• Brief: Your answer must be every line below, repeated exactly.

──────────────────────────────

Relaxed structures from a DFT study of an O vacancy near the interface of amorphous ZrO2 on amorphous Al2O3

They can include metastable forms and reference structures, such as a clean host or a free molecule. Learned potentials proposed many of the starting structures, and made any amorphous part.

A periodic cell (Al104O315Zr80, charge +1, net moment 1 μB), relaxed in HSE06:
499
Lattice="11 11 0 -11 11 0 0 0 23.5601" pbc="T T T"
O 0.718 4.521 0.146
O 0.718 15.514 0.127
Zr 0.02 6.553 0.221
Zr 0.02 17.54 0.201
Zr 1.121 20.486 0.325
Zr 1.096 9.478 0.383
Zr 4.627 13.232 0.437
O -1.394 3.077 0.519
O 3.84 5.387 0.529
O -3.979 7.198 0.508
O 6.996 7.215 0.499
O 2.296 11.144 0.542
O -8.692 11.157 0.509
Zr -6.372 13.238 0.452
O -1.393 14.073 0.531
O 3.862 16.367 0.504
Zr -2.897 12.791 0.81
Zr 8.107 12.79 0.78
Zr -3.03 8.856 1.046
Zr 7.944 8.88 1.035
Zr -6.562 10.002 1.05
O -1.116 19.159 1.02
O -1.06 8.197 1.063
Zr 4.416 10 1.055
O -2.496 10.922 1.397
O 8.506 10.922 1.354
O 1.363 18.646 1.45
O 1.392 7.63 1.464
O -6.673 7.724 1.451
O 4.328 7.745 1.461
O 0.866 1.947 1.648
O -3.57 4.958 1.601
O -3.57 15.971 1.598
O 0.854 12.938 1.657
O -4.756 9.762 1.763
O 6.23 9.784 1.77
Zr -5.606 5.723 1.938
Zr 5.381 5.752 1.942
O -6.688 12.026 1.996
O 4.306 12.036 1.994
O -6.006 14.633 2.04
O 4.994 14.626 2.033
O -0.807 5.763 2.115
O -0.799 16.748 2.088
Zr -0.001 3.797 2.178
Zr -0.024 14.787 2.172
O 0.582 20.959 2.243
O 0.607 9.941 2.318
O 6.926 12.614 2.531
O -7.828 9.804 2.632
O -4.069 12.617 2.589
O 3.191 9.824 2.664
Zr -8.979 11.588 2.746
Zr 2.03 11.593 2.768
Zr -0.358 19.168 2.936
Zr -0.312 8.123 3.018
O 1.604 4.32 3.101
O -2.532 8.963 3.107
O 8.47 8.981 3.092
O 1.623 15.288 3.05
Zr 2.981 18.859 3.231
Zr 2.983 7.888 3.29
Zr -2.66 5.343 3.4
O 3.94 6.104 3.399
O -4.318 6.687 3.377
O 6.688 6.704 3.364
Zr -3.575 10.775 3.369
Zr 7.388 10.79 3.371
Zr -2.674 16.36 3.384
O 3.936 17.076 3.383
O -1.497 3.568 3.584
Zr 5.186 13.328 3.607
Zr -5.842 13.358 3.628
O -1.494 14.599 3.621
O 1.222 18.058 3.941
O 1.249 7.09 4.002
O 3.303 12.543 4.138
O -7.727 12.566 4.109
O 9.011 11.667 4.226
O 6.981 14.926 4.197
O -4.022 14.969 4.231
O -1.557 6.986 4.35
O -2.013 11.71 4.284
O -1.548 17.978 4.32
O -4.878 9.645 4.498
O 6.121 9.632 4.498
O -10.044 11.735 4.452
O 0.966 11.742 4.472
Zr 2.686 4.942 4.63
Zr 2.716 15.845 4.574
O -6.572 14.892 4.729
O 4.456 14.859 4.723
O -0.013 20.034 4.817
Zr -3.48 7.961 4.873
Zr 7.502 7.981 4.874
O -0.045 9.01 4.92
Zr 8.369 13.479 5.021
O -7.492 8.386 5.073
O 3.519 8.425 5.128
O 6.483 12.469 5.119
Zr -2.672 13.529 5.066
O -4.586 12.574 5.224
Zr -0.598 10.837 5.542
Zr 10.374 10.807 5.537
O 1.759 14.341 5.636
O 1.826 3.376 5.67
O -3.392 5.988 5.669
O 8.589 9.517 5.75
O -2.421 9.556 5.72
O -3.449 17.04 5.715
Zr 0.18 18.153 5.766
Zr 0.001 7.151 5.993
Zr -8.689 12.374 5.951
Zr 2.347 12.386 5.99
Zr 5.935 15.737 5.955
Zr -5.135 15.768 5.999
Zr -6.199 9.436 6.145
O 1.75 16.848 6.107
O 1.669 5.906 6.176
Zr 4.82 9.464 6.196
O -0.965 1.894 6.277
O -0.715 5.181 6.277
O -6.867 11.395 6.304
O -0.951 12.992 6.294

──────────────────────────────

• Answer box:
Relaxed structures from a DFT study of an O vacancy near the interface of amorphous ZrO2 on amorphous Al2O3

They can include metastable forms and reference structures, such as a clean host or a free molecule. Learned potentials proposed many of the starting structures, and made any amorphous part.

A periodic cell (Al104O315Zr80, charge +1, net moment 1 μB), relaxed in HSE06:
499
Lattice="11 11 0 -11 11 0 0 0 23.5601" pbc="T T T"
O 0.718 4.521 0.146
O 0.718 15.514 0.127
Zr 0.02 6.553 0.221
Zr 0.02 17.54 0.201
Zr 1.121 20.486 0.325
Zr 1.096 9.478 0.383
Zr 4.627 13.232 0.437
O -1.394 3.077 0.519
O 3.84 5.387 0.529
O -3.979 7.198 0.508
O 6.996 7.215 0.499
O 2.296 11.144 0.542
O -8.692 11.157 0.509
Zr -6.372 13.238 0.452
O -1.393 14.073 0.531
O 3.862 16.367 0.504
Zr -2.897 12.791 0.81
Zr 8.107 12.79 0.78
Zr -3.03 8.856 1.046
Zr 7.944 8.88 1.035
Zr -6.562 10.002 1.05
O -1.116 19.159 1.02
O -1.06 8.197 1.063
Zr 4.416 10 1.055
O -2.496 10.922 1.397
O 8.506 10.922 1.354
O 1.363 18.646 1.45
O 1.392 7.63 1.464
O -6.673 7.724 1.451
O 4.328 7.745 1.461
O 0.866 1.947 1.648
O -3.57 4.958 1.601
O -3.57 15.971 1.598
O 0.854 12.938 1.657
O -4.756 9.762 1.763
O 6.23 9.784 1.77
Zr -5.606 5.723 1.938
Zr 5.381 5.752 1.942
O -6.688 12.026 1.996
O 4.306 12.036 1.994
O -6.006 14.633 2.04
O 4.994 14.626 2.033
O -0.807 5.763 2.115
O -0.799 16.748 2.088
Zr -0.001 3.797 2.178
Zr -0.024 14.787 2.172
O 0.582 20.959 2.243
O 0.607 9.941 2.318
O 6.926 12.614 2.531
O -7.828 9.804 2.632
O -4.069 12.617 2.589
O 3.191 9.824 2.664
Zr -8.979 11.588 2.746
Zr 2.03 11.593 2.768
Zr -0.358 19.168 2.936
Zr -0.312 8.123 3.018
O 1.604 4.32 3.101
O -2.532 8.963 3.107
O 8.47 8.981 3.092
O 1.623 15.288 3.05
Zr 2.981 18.859 3.231
Zr 2.983 7.888 3.29
Zr -2.66 5.343 3.4
O 3.94 6.104 3.399
O -4.318 6.687 3.377
O 6.688 6.704 3.364
Zr -3.575 10.775 3.369
Zr 7.388 10.79 3.371
Zr -2.674 16.36 3.384
O 3.936 17.076 3.383
O -1.497 3.568 3.584
Zr 5.186 13.328 3.607
Zr -5.842 13.358 3.628
O -1.494 14.599 3.621
O 1.222 18.058 3.941
O 1.249 7.09 4.002
O 3.303 12.543 4.138
O -7.727 12.566 4.109
O 9.011 11.667 4.226
O 6.981 14.926 4.197
O -4.022 14.969 4.231
O -1.557 6.986 4.35
O -2.013 11.71 4.284
O -1.548 17.978 4.32
O -4.878 9.645 4.498
O 6.121 9.632 4.498
O -10.044 11.735 4.452
O 0.966 11.742 4.472
Zr 2.686 4.942 4.63
Zr 2.716 15.845 4.574
O -6.572 14.892 4.729
O 4.456 14.859 4.723
O -0.013 20.034 4.817
Zr -3.48 7.961 4.873
Zr 7.502 7.981 4.874
O -0.045 9.01 4.92
Zr 8.369 13.479 5.021
O -7.492 8.386 5.073
O 3.519 8.425 5.128
O 6.483 12.469 5.119
Zr -2.672 13.529 5.066
O -4.586 12.574 5.224
Zr -0.598 10.837 5.542
Zr 10.374 10.807 5.537
O 1.759 14.341 5.636
O 1.826 3.376 5.67
O -3.392 5.988 5.669
O 8.589 9.517 5.75
O -2.421 9.556 5.72
O -3.449 17.04 5.715
Zr 0.18 18.153 5.766
Zr 0.001 7.151 5.993
Zr -8.689 12.374 5.951
Zr 2.347 12.386 5.99
Zr 5.935 15.737 5.955
Zr -5.135 15.768 5.999
Zr -6.199 9.436 6.145
O 1.75 16.848 6.107
O 1.669 5.906 6.176
Zr 4.82 9.464 6.196
O -0.965 1.894 6.277
O -0.715 5.181 6.277
O -6.867 11.395 6.304
O -0.951 12.992 6.294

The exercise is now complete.